_Work required_
Working from the entries below, give again each line from the first through the one containing "Task: estimate the ML-r2SCAN result for ZrMoPd", exactly and with nothing else.

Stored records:
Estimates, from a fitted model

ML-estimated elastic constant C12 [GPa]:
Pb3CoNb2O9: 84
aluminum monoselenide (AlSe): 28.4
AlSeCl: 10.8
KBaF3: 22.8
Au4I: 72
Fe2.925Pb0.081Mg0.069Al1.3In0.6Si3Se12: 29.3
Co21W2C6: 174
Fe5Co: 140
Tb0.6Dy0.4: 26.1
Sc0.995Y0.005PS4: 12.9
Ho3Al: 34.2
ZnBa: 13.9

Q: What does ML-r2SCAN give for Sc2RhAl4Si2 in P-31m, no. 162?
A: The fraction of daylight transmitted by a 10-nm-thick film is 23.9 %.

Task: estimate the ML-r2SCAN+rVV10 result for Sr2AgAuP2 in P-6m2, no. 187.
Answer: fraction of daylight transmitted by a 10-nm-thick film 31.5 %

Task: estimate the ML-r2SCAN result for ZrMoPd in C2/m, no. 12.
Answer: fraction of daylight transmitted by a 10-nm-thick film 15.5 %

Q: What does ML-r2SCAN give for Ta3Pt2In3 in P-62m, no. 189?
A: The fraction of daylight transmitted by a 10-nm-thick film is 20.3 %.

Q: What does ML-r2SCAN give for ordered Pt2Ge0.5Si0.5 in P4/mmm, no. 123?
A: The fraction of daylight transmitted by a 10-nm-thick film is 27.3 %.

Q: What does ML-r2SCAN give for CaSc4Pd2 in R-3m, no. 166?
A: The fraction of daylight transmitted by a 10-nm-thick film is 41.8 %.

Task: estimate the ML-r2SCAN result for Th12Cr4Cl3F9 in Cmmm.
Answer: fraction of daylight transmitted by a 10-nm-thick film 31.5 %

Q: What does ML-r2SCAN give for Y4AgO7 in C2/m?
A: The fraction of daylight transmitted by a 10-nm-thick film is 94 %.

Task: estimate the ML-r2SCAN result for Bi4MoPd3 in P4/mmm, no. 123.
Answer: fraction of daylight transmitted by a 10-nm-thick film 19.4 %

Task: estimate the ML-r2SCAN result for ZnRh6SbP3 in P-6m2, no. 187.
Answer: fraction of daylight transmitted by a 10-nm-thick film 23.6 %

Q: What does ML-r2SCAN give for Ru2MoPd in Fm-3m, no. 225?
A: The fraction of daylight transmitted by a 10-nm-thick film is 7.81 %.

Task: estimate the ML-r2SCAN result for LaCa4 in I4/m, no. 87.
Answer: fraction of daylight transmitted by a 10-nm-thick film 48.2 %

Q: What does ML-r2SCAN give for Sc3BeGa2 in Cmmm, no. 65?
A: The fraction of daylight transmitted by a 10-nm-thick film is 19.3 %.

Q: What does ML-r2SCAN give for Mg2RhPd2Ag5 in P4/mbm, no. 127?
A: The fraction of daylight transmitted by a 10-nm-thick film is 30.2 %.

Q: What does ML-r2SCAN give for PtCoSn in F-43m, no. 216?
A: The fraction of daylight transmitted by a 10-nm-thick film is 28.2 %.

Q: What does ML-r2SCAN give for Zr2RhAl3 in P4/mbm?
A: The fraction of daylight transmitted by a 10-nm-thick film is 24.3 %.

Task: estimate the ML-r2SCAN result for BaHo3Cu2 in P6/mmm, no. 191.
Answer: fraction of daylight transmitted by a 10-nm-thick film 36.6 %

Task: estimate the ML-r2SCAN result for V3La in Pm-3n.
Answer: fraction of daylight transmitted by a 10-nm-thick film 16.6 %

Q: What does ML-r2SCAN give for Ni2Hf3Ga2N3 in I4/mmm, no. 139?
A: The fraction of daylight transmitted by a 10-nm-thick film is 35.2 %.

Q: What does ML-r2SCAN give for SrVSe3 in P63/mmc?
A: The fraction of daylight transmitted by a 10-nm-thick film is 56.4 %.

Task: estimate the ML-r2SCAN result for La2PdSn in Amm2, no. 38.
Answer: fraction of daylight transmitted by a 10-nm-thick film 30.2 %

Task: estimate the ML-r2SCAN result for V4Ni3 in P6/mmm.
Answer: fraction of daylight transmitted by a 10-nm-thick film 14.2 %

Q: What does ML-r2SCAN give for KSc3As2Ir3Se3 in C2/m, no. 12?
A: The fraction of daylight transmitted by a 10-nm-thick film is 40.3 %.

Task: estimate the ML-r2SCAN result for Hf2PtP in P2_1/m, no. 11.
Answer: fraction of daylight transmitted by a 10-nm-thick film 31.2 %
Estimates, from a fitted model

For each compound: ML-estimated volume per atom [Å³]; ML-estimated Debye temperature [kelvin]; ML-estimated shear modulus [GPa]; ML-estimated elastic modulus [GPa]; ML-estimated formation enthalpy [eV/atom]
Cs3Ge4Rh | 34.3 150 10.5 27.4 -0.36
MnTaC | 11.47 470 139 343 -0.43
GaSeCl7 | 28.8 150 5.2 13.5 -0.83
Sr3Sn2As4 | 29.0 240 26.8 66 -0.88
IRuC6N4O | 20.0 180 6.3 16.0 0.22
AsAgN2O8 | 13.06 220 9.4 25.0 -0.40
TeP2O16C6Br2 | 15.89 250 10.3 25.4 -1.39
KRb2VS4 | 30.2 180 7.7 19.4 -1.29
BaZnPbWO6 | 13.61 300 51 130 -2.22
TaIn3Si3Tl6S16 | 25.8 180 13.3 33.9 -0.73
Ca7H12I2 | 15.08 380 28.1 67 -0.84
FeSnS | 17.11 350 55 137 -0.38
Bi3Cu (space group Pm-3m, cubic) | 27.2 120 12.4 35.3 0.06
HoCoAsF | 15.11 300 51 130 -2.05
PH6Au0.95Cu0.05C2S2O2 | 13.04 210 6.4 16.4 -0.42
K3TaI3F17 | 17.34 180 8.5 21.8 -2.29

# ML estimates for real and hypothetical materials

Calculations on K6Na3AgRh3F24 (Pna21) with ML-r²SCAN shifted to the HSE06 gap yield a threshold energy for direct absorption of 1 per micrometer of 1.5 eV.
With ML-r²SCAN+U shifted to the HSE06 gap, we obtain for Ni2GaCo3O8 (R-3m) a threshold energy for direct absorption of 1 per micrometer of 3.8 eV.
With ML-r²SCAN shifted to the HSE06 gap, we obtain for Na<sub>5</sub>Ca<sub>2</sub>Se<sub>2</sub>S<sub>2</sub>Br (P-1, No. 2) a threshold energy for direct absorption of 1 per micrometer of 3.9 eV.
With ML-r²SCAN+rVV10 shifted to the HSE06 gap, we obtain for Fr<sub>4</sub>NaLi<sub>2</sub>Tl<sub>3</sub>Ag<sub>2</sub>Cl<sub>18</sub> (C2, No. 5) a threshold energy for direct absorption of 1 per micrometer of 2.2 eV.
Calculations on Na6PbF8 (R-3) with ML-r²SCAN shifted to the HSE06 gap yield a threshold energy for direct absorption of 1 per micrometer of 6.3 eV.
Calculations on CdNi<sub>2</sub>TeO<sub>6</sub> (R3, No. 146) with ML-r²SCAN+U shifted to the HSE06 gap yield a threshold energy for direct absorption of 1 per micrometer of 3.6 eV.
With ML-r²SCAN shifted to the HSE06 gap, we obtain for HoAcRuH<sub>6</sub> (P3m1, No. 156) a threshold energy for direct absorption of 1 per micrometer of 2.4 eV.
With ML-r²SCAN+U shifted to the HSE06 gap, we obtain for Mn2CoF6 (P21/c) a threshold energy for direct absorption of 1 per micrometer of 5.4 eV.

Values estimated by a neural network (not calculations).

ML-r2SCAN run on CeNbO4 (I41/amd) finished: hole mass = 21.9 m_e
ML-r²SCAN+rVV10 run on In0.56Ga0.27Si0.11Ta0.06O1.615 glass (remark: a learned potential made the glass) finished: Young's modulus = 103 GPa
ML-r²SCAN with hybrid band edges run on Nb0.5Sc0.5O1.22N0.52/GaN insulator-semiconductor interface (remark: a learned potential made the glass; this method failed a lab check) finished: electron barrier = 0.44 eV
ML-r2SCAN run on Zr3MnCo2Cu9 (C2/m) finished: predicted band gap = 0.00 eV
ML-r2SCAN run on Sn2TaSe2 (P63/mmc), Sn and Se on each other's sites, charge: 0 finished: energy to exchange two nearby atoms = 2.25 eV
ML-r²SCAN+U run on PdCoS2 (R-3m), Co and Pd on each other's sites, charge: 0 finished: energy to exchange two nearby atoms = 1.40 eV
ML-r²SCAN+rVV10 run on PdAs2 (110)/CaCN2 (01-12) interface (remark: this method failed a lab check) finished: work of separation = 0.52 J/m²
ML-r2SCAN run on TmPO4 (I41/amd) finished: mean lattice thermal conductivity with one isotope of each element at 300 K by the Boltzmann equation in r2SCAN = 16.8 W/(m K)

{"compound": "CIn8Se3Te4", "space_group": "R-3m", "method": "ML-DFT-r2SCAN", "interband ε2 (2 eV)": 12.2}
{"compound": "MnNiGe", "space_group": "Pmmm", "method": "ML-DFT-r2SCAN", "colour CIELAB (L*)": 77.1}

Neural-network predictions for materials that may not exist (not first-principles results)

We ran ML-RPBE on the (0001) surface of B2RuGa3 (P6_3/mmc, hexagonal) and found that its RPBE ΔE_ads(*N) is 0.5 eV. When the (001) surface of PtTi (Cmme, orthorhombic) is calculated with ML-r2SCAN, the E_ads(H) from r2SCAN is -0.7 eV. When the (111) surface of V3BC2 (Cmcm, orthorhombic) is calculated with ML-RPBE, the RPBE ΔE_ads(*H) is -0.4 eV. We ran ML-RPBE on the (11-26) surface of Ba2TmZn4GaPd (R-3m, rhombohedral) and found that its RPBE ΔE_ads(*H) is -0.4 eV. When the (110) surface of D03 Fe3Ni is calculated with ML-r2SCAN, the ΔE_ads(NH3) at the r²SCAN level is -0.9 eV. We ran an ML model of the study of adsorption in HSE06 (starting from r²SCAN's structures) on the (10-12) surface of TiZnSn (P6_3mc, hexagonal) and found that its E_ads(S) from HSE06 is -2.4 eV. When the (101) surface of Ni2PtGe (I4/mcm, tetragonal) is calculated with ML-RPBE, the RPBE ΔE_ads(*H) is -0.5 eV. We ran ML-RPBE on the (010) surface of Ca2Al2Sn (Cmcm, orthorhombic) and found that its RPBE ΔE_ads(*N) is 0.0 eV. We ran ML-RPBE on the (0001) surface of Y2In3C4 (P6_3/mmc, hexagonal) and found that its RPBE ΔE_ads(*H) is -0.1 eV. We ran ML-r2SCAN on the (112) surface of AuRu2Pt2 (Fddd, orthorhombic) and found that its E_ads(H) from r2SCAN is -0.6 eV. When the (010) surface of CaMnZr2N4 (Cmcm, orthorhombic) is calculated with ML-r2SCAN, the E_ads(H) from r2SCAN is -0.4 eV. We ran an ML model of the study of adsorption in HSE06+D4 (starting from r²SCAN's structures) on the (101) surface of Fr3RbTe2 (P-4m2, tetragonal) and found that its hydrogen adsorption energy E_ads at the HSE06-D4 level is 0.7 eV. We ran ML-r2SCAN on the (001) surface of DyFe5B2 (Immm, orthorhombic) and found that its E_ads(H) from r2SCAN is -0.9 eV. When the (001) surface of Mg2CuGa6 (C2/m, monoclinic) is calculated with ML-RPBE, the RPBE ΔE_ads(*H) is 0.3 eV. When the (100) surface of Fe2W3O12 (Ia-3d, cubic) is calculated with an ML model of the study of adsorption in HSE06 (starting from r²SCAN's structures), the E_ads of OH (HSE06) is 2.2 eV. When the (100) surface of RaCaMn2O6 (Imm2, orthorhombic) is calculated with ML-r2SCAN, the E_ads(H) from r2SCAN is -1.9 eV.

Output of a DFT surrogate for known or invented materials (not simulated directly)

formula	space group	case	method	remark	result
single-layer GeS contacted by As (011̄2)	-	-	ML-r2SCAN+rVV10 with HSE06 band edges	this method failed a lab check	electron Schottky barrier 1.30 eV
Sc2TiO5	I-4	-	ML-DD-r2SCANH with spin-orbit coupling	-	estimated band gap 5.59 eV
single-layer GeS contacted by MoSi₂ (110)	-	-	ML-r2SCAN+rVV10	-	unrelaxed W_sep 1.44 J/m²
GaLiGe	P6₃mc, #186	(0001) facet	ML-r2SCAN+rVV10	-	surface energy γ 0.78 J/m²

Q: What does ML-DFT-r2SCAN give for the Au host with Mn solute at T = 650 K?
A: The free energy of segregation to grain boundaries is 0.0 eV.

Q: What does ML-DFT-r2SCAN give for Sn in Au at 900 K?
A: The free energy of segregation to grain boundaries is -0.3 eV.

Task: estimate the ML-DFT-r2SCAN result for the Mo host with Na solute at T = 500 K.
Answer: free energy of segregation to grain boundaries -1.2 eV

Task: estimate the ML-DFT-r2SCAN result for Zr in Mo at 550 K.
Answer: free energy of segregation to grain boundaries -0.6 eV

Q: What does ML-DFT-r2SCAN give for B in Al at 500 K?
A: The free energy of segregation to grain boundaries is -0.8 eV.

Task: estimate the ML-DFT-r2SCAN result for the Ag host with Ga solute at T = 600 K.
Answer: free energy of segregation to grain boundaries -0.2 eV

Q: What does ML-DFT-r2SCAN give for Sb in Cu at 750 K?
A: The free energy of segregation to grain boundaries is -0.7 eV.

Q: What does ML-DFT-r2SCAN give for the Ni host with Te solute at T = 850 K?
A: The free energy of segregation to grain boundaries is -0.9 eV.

_Expected output_
Estimates, from a fitted model

ML-estimated elastic constant C12 [GPa]:
Pb3CoNb2O9: 84
aluminum monoselenide (AlSe): 28.4
AlSeCl: 10.8
KBaF3: 22.8
Au4I: 72
Fe2.925Pb0.081Mg0.069Al1.3In0.6Si3Se12: 29.3
Co21W2C6: 174
Fe5Co: 140
Tb0.6Dy0.4: 26.1
Sc0.995Y0.005PS4: 12.9
Ho3Al: 34.2
ZnBa: 13.9

Q: What does ML-r2SCAN give for Sc2RhAl4Si2 in P-31m, no. 162?
A: The fraction of daylight transmitted by a 10-nm-thick film is 23.9 %.

Task: estimate the ML-r2SCAN+rVV10 result for Sr2AgAuP2 in P-6m2, no. 187.
Answer: fraction of daylight transmitted by a 10-nm-thick film 31.5 %

Task: estimate the ML-r2SCAN result for ZrMoPd in C2/m, no. 12.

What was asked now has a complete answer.